▶ [WHAT YOU NEED TO DO] For the entries below, the result should be an exact transcription of the lines from the one with "ML-r²SCAN+rVV10 run on VAu3Se4" up to and including the one with "ML-HSE06 run on Mo2Mg4O9", and only those.
---- DATASET RECORDS
Surrogate-model predictions for known or invented materials

ML-r2SCAN run on NiCo2ZnY13 in P-3m1, no. 164 (remark: without LO-TO splitting) finished: highest zone-center phonon = 186 cm-1
ML-r²SCAN+rVV10 run on Cd3Cs6Br8Cl4 in R-3, no. 148 (remark: without LO-TO splitting) finished: highest zone-center phonon = 228 cm-1
ML-r2SCAN run on Ag2Hf(IO3)6 in R-3 (remark: without LO-TO splitting) finished: highest zone-center phonon = 833 cm-1
ML-r²SCANh run on ZnHgI2 in I-4m2, no. 119 (remark: without LO-TO splitting) finished: highest zone-center phonon = 187 cm-1
ML-r2SCAN run on Mn9Fe2Ni2Rh3 in P4/mmm (remark: without LO-TO splitting) finished: highest zone-center phonon = 292 cm-1
ML-r2SCAN run on Cs6Mg2As12O25 in C2 (remark: without LO-TO splitting) finished: highest zone-center phonon = 902 cm-1
ML-HSE06 run on Ag3Li4Sc7SnO16 in R3m (remark: without LO-TO splitting) finished: highest zone-center phonon = 706 cm-1
ML-r2SCAN run on Ca3AsPd4O12 in R3m, no. 160 (remark: without LO-TO splitting) finished: highest zone-center phonon = 690 cm-1
ML-r²SCAN+rVV10 run on Sc3ZrSiAsSe9 in C2/m, no. 12 (remark: without LO-TO splitting) finished: highest zone-center phonon = 401 cm-1
ML-r2SCAN run on NbNa5O5 in C2/m, no. 12 (remark: without LO-TO splitting) finished: highest zone-center phonon = 715 cm-1
ML-r2SCAN run on Cu4ThNa2S5 in C2/m, no. 12 (remark: without LO-TO splitting) finished: highest zone-center phonon = 346 cm-1
ML-r²SCAN+U run on Fe3YBa2O8 in P4/mmm, no. 123 (remark: without LO-TO splitting) finished: highest zone-center phonon = 678 cm-1
ML-r2SCAN run on CsEr(SO3)Cl2 in P21/c (remark: without LO-TO splitting) finished: highest zone-center phonon = 1144 cm-1
ML-r2SCAN run on Mg14Pd9Pt9 in P4/mmm (remark: without LO-TO splitting) finished: highest zone-center phonon = 296 cm-1
ML-r2SCAN run on SnCdLa2S6 in P21/c, no. 14 (remark: without LO-TO splitting) finished: highest zone-center phonon = 331 cm-1
ML-r²SCAN+rVV10 run on Y2TeS2 in P-3m1, no. 164 (remark: without LO-TO splitting) finished: highest zone-center phonon = 299 cm-1
ML-r²SCAN+rVV10 run on VAu3Se4 in P-43m, no. 215 (remark: without LO-TO splitting) finished: highest zone-center phonon = 303 cm-1
ML-r²SCAN+rVV10 run on Si8H24Cl4N2Pb in Cmc21 (remark: without LO-TO splitting) finished: highest zone-center phonon = 2564 cm-1
ML-r²SCAN+U run on Mn3CaO5 in P62, no. 171 (remark: without LO-TO splitting) finished: highest zone-center phonon = 638 cm-1
ML-r2SCAN run on Li7TaO6 in R3 (remark: without LO-TO splitting) finished: highest zone-center phonon = 761 cm-1
ML-r²SCAN+U run on VTl3TiCl9 in C2/m, no. 12 (remark: without LO-TO splitting) finished: highest zone-center phonon = 330 cm-1
ML-r²SCAN+rVV10 run on In3TeF7 in Aem2, no. 39 (remark: without LO-TO splitting) finished: highest zone-center phonon = 502 cm-1
ML-HSE06 run on Mo2Mg4O9 in P-3c1, no. 165 (remark: without LO-TO splitting) finished: highest zone-center phonon = 800 cm-1
ML-r²SCANh run on SrAgCuSe2 in C2/m (remark: without LO-TO splitting) finished: highest zone-center phonon = 199 cm-1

Output of a DFT surrogate for real and hypothetical materials (not first-principles results).

Calculations on monoclinic CuPaI4 (copper protactinium iodide) in C2/m with ML-r²SCAN+rVV10 yield a hole mass of 5.8 mₑ.
With ML-DFT-r2SCAN, we obtain for Ca2SeBr2 in I4/mmm a hole mass of 1.04 mₑ.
--------
▶ [RESPONSE]
ML-r²SCAN+rVV10 run on VAu3Se4 in P-43m, no. 215 (remark: without LO-TO splitting) finished: highest zone-center phonon = 303 cm-1
ML-r²SCAN+rVV10 run on Si8H24Cl4N2Pb in Cmc21 (remark: without LO-TO splitting) finished: highest zone-center phonon = 2564 cm-1
ML-r²SCAN+U run on Mn3CaO5 in P62, no. 171 (remark: without LO-TO splitting) finished: highest zone-center phonon = 638 cm-1
ML-r2SCAN run on Li7TaO6 in R3 (remark: without LO-TO splitting) finished: highest zone-center phonon = 761 cm-1
ML-r²SCAN+U run on VTl3TiCl9 in C2/m, no. 12 (remark: without LO-TO splitting) finished: highest zone-center phonon = 330 cm-1
ML-r²SCAN+rVV10 run on In3TeF7 in Aem2, no. 39 (remark: without LO-TO splitting) finished: highest zone-center phonon = 502 cm-1
ML-HSE06 run on Mo2Mg4O9 in P-3c1, no. 165 (remark: without LO-TO splitting) finished: highest zone-center phonon = 800 cm-1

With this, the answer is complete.